## REQUIRED WORK
Starting at the line below holding "C33 170.7 GPa" and stopping at the line holding "C33 126.2 GPa", print every line exactly, both ends included, and leave the rest out.

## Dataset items
Calculated properties

Compound  Space group  Theory  Result
Zn₂ScLa  P4/mmm  PET-OMAD-S (machine-learned potential)  arithmetic mean of the Voigt and Reuss shear moduli 21.63 GPa; polycrystalline Young's modulus (Hill) 58.03 GPa; elastic modulus C11 66.96 GPa; elastic modulus C12 56.19 GPa; elastic modulus C13 54.76 GPa; elastic modulus C33 89.72 GPa
Ni₂SnSeS₂  C2/m  SevenNet-l3i5 (machine-learned potential)  arithmetic mean of the Voigt and Reuss shear moduli 18.14 GPa; polycrystalline Young's modulus (Hill) 47.10 GPa; highest Γ-point phonon frequency of the simulation cell 322.7 cm-1; ΔH_mix relative to SnNi₂Se₃ (P-3m1) and SnNi₂S₃ (P-3m1) -4.029 meV/atom; VRH Poisson's ratio 0.298; v_L (polycrystal) 3.397 km/s
Au₂Cu₂Pd  C2/m  EAM (force field)  arithmetic mean of the Voigt and Reuss shear moduli 35.23 GPa; polycrystalline Young's modulus (Hill) 97.91 GPa; highest Γ-point phonon frequency of the simulation cell 183.6 cm-1; ΔH_mix relative to PdCu₄ (I4/m) and PdAu₄ (I4/m) -84.66 meV/atom; VRH Poisson's ratio 0.390; v_L (polycrystal) 3.692 km/s
Al₃Ga₂BSb₂As₄  Cm  MACE-MPA-0 (machine-learned potential)  arithmetic mean of the Voigt and Reuss shear moduli 28.59 GPa; polycrystalline Young's modulus (Hill) 74.82 GPa; highest Γ-point phonon frequency of the simulation cell 428.5 cm-1; ΔH_mix relative to Ga₂Al₃BAs₆ (Cm) and Ga₂Al₃BSb₆ (Cm) 39.32 meV/atom; VRH Poisson's ratio 0.308; empirical-model Hv 4.317 GPa
Rb₂TeCl₄I₂  I4/m  DFT (LDA)  arithmetic mean of the Voigt and Reuss shear moduli 8.46 GPa; polycrystalline Young's modulus (Hill) 22.76 GPa; elastic modulus C11 34.89 GPa; elastic modulus C12 12.40 GPa; elastic modulus C13 22.95 GPa; elastic modulus C33 41.22 GPa
Co₂Fe₇  P-3m1  DFT (PBEsol)  arithmetic mean of the Voigt and Reuss shear moduli 107.2 GPa; polycrystalline Young's modulus (Hill) 275.4 GPa; elastic modulus C11 381.5 GPa; elastic modulus C12 145.4 GPa; elastic modulus C13 118.4 GPa; elastic modulus C33 383.6 GPa
W₂V₂B₃C  Cm  PET-OMAD-S (machine-learned potential)  arithmetic mean of the Voigt and Reuss shear moduli 195.4 GPa; polycrystalline Young's modulus (Hill) 484.0 GPa; highest Γ-point phonon frequency of the simulation cell 717.7 cm-1; VRH Poisson's ratio 0.238; v_L (polycrystal) 7.080 km/s; S-wave velocity of the polycrystalline material 4.149 km/s
Rh₃CoMg₄Si₂  Amm2  MACE-MPA-0 (machine-learned potential)  arithmetic mean of the Voigt and Reuss shear moduli 38.80 GPa; polycrystalline Young's modulus (Hill) 103.9 GPa; highest Γ-point phonon frequency of the simulation cell 377.2 cm-1; ΔH_mix relative to Mg₂Co₂Si (P4/mbm) and Mg₂Rh₂Si (P4/mbm) 0.113 meV/atom; VRH Poisson's ratio 0.339; v_L (polycrystal) 5.357 km/s
PtNiTa₅Ti  Pmm2  EAM (force field)  arithmetic mean of the Voigt and Reuss shear moduli 39.05 GPa; polycrystalline Young's modulus (Hill) 107.5 GPa; highest Γ-point phonon frequency of the simulation cell 346.2 cm-1; ΔH_mix relative to TiTa₅Pt₂ (P-4m2) and TiTa₅Ni₂ (P-4m2) 5.250 meV/atom; VRH Poisson's ratio 0.377; v_L (polycrystal) 3.694 km/s
Pb₂SiGeO₆  Fm-3m  vdW-DF3-opt2  arithmetic mean of the Voigt and Reuss shear moduli 116.7 GPa; polycrystalline Young's modulus (Hill) 290.2 GPa; highest Γ-point phonon frequency of the simulation cell 726.9 cm-1; ΔH_mix relative to PbSiO₃ (Pm-3m) and PbGeO₃ (Pm-3m) -6.455 meV/atom; VRH Poisson's ratio 0.243; v_L (polycrystal) 6.084 km/s
BaCa4Zn  P4/mmm  PET-OMAD-S (machine-learned potential)  arithmetic mean of the Voigt and Reuss shear moduli 11.11 GPa; polycrystalline Young's modulus (Hill) 27.67 GPa; elastic modulus C11 38.82 GPa; elastic modulus C12 4.00 GPa; elastic modulus C13 12.45 GPa; elastic modulus C33 27.44 GPa
Sn₅S₈Se₂  C2/m  PET-MAD-S 1.6+D3(BJ) (machine-learned potential)  arithmetic mean of the Voigt and Reuss shear moduli 20.90 GPa; polycrystalline Young's modulus (Hill) 52.90 GPa; VRH Poisson's ratio 0.265
GaRhFeRu  F-43m  SevenNet-0 (machine-learned potential)  arithmetic mean of the Voigt and Reuss shear moduli 23.31 GPa; polycrystalline Young's modulus (Hill) 67.36 GPa; elastic modulus C11 213.5 GPa; elastic modulus C12 197.8 GPa; elastic modulus C44 46.40 GPa; VRH Poisson's ratio 0.445
Ga₄InP₄As  R3m  PET-OMat-S+D3(BJ) (machine-learned potential)  arithmetic mean of the Voigt and Reuss shear moduli 41.25 GPa; polycrystalline Young's modulus (Hill) 104.4 GPa; elastic modulus C11 136.2 GPa; elastic modulus C12 46.74 GPa; elastic modulus C13 37.96 GPa; elastic modulus C33 151.3 GPa
RuSr₂H₆  Fm-3m  DFT (PBEsol)  arithmetic mean of the Voigt and Reuss shear moduli 33.51 GPa; polycrystalline Young's modulus (Hill) 82.89 GPa; elastic modulus C11 107.3 GPa; elastic modulus C12 25.06 GPa; elastic modulus C44 29.22 GPa; VRH Poisson's ratio 0.237
MgPb2S2Se  P-3m1  SevenNet-l3i5 (machine-learned potential)  arithmetic mean of the Voigt and Reuss shear moduli 25.46 GPa; polycrystalline Young's modulus (Hill) 66.43 GPa; elastic modulus C11 80.72 GPa; elastic modulus C12 41.48 GPa; elastic modulus C13 43.10 GPa; elastic modulus C33 94.20 GPa
Ag₄Pt₄ScY₃  Cm  PET-MAD-S 1.6 (machine-learned potential)  arithmetic mean of the Voigt and Reuss shear moduli 37.71 GPa; polycrystalline Young's modulus (Hill) 101.1 GPa; highest Γ-point phonon frequency of the simulation cell 189.1 cm-1; VRH Poisson's ratio 0.340; v_L (polycrystal) 3.818 km/s; S-wave velocity of the polycrystalline material 1.879 km/s
Mg₃Se₂Te  Cc  PET-OMat-S (machine-learned potential)  arithmetic mean of the Voigt and Reuss shear moduli 13.86 GPa; polycrystalline Young's modulus (Hill) 37.23 GPa; VRH Poisson's ratio 0.343; v_L (polycrystal) 4.137 km/s; S-wave velocity of the polycrystalline material 2.023 km/s; Debye characteristic temperature from elastic data 219.5 K
AlRu₅Ti₄  P4/mmm  PET-MAD-S 1.6 (machine-learned potential)  arithmetic mean of the Voigt and Reuss shear moduli 100.2 GPa; polycrystalline Young's modulus (Hill) 252.1 GPa; elastic modulus C11 387.3 GPa; elastic modulus C12 73.06 GPa; elastic modulus C13 63.09 GPa; elastic modulus C33 389.8 GPa
CdZn₃Pt₂Pd₆  I4mm  PET-OMat-S (machine-learned potential)  arithmetic mean of the Voigt and Reuss shear moduli 50.62 GPa; polycrystalline Young's modulus (Hill) 136.7 GPa; highest Γ-point phonon frequency of the simulation cell 209.6 cm-1; VRH Poisson's ratio 0.350; v_L (polycrystal) 4.255 km/s; S-wave velocity of the polycrystalline material 2.044 km/s
Pt₂NiCoZr₄  Pm  MACE-MPA-0 (machine-learned potential)  arithmetic mean of the Voigt and Reuss shear moduli 39.61 GPa; polycrystalline Young's modulus (Hill) 108.7 GPa; highest Γ-point phonon frequency of the simulation cell 189.6 cm-1; ΔH_mix relative to Zr₂CoPt (Pmc21) and Zr₂NiPt (Pmc21) -2.972 meV/atom; VRH Poisson's ratio 0.372; v_L (polycrystal) 4.407 km/s
CrTl₂NaCl₆  P-3m1  DFT (PBEsol)  arithmetic mean of the Voigt and Reuss shear moduli 6.67 GPa; polycrystalline Young's modulus (Hill) 16.56 GPa; elastic modulus C11 26.86 GPa; elastic modulus C12 9.06 GPa; elastic modulus C13 0.98 GPa; elastic modulus C33 22.37 GPa
Hg₂MgTe₃  Cc  PET-OMat-S+D3(BJ) (machine-learned potential)  arithmetic mean of the Voigt and Reuss shear moduli 11.80 GPa; polycrystalline Young's modulus (Hill) 32.09 GPa; VRH Poisson's ratio 0.360; v_L (polycrystal) 2.877 km/s; S-wave velocity of the polycrystalline material 1.347 km/s; Debye characteristic temperature from elastic data 138.8 K
RuCr₃V₄  Pmmm  SevenNet-l3i5 (machine-learned potential)  arithmetic mean of the Voigt and Reuss shear moduli 60.07 GPa; polycrystalline Young's modulus (Hill) 166.0 GPa; VRH Poisson's ratio 0.382; v_L (polycrystal) 6.479 km/s; S-wave velocity of the polycrystalline material 2.831 km/s; Debye characteristic temperature from elastic data 407.3 K
SnGe3Si3C  Pm  SevenNet-l3i5 (machine-learned potential)  arithmetic mean of the Voigt and Reuss shear moduli 32.12 GPa; polycrystalline Young's modulus (Hill) 84.12 GPa; highest Γ-point phonon frequency of the simulation cell 712.5 cm-1; ΔH_mix relative to Ge₄Si₃C (R3m) and Sn₄Si₃C (R3m) -14.58 meV/atom; VRH Poisson's ratio 0.309; empirical-model Hv 4.851 GPa
PtIr₈  I4/mmm  MACE-MPA-0 (machine-learned potential)  arithmetic mean of the Voigt and Reuss shear moduli 199.0 GPa; polycrystalline Young's modulus (Hill) 513.9 GPa; elastic modulus C11 681.8 GPa; elastic modulus C12 244.6 GPa; elastic modulus C13 298.9 GPa; elastic modulus C33 645.9 GPa
Pb₂AlNaO₆  R3  DFT (PBEsol)  arithmetic mean of the Voigt and Reuss shear moduli 60.79 GPa; polycrystalline Young's modulus (Hill) 154.8 GPa; elastic modulus C11 213.7 GPa; elastic modulus C12 96.34 GPa; elastic modulus C13 62.29 GPa; elastic modulus C33 170.7 GPa
SnAuPdSb  P3m1  SevenNet-l3i5 (machine-learned potential)  arithmetic mean of the Voigt and Reuss shear moduli 15.48 GPa; polycrystalline Young's modulus (Hill) 43.82 GPa; elastic modulus C11 103.7 GPa; elastic modulus C12 79.95 GPa; elastic modulus C13 71.22 GPa; elastic modulus C33 126.2 GPa
IrFe₂  C2/m  MACE-MPA-0 (machine-learned potential)  arithmetic mean of the Voigt and Reuss shear moduli 73.81 GPa; polycrystalline Young's modulus (Hill) 194.6 GPa; VRH Poisson's ratio 0.319; v_L (polycrystal) 4.598 km/s; S-wave velocity of the polycrystalline material 2.373 km/s; Debye characteristic temperature from elastic data 337.9 K
Zn₂Hg₂CdS₅  R3m  Stillinger-Weber (force field)  arithmetic mean of the Voigt and Reuss shear moduli 31.42 GPa; polycrystalline Young's modulus (Hill) 83.45 GPa; elastic modulus C11 128.1 GPa; elastic modulus C12 59.32 GPa; elastic modulus C13 55.89 GPa; elastic modulus C33 128.9 GPa
SrCuLuSe₃  Cmcm  DFT (r2SCAN)  arithmetic mean of the Voigt and Reuss shear moduli 19.39 GPa; polycrystalline Young's modulus (Hill) 51.95 GPa; VRH Poisson's ratio 0.340; v_L (polycrystal) 3.493 km/s; S-wave velocity of the polycrystalline material 1.720 km/s; Debye characteristic temperature from elastic data 199.9 K
HgCaSrAs₂  Cmc2₁  DFT (PBEsol)  arithmetic mean of the Voigt and Reuss shear moduli 29.27 GPa; polycrystalline Young's modulus (Hill) 72.62 GPa; VRH Poisson's ratio 0.240; v_L (polycrystal) 3.725 km/s; S-wave velocity of the polycrystalline material 2.177 km/s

Task: estimate the r2SCAN meta-GGA result for an In atom (bonded to 6 O; 2.97 Å from the defect) at interstitial H (charge -1; as a hydroxyl; nearest metals In at 2.6 Å, In at 2.7 Å, In at 3.0 Å, In at 3.2 Å and In at 3.2 Å) in am-In2O3 (remark: such values missed their lab check, which had only other elements; a learned potential made the glass; it may ionize in a larger cell; metals trap two of the electrons, and in HSE06 such forms are almost never as stable as charge +1; includes a lasting rearrangement of the glass; the sign means little, as η is near 1).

## RESPONSE AREA
Pb₂AlNaO₆  R3  DFT (PBEsol)  arithmetic mean of the Voigt and Reuss shear moduli 60.79 GPa; polycrystalline Young's modulus (Hill) 154.8 GPa; elastic modulus C11 213.7 GPa; elastic modulus C12 96.34 GPa; elastic modulus C13 62.29 GPa; elastic modulus C33 170.7 GPa
SnAuPdSb  P3m1  SevenNet-l3i5 (machine-learned potential)  arithmetic mean of the Voigt and Reuss shear moduli 15.48 GPa; polycrystalline Young's modulus (Hill) 43.82 GPa; elastic modulus C11 103.7 GPa; elastic modulus C12 79.95 GPa; elastic modulus C13 71.22 GPa; elastic modulus C33 126.2 GPa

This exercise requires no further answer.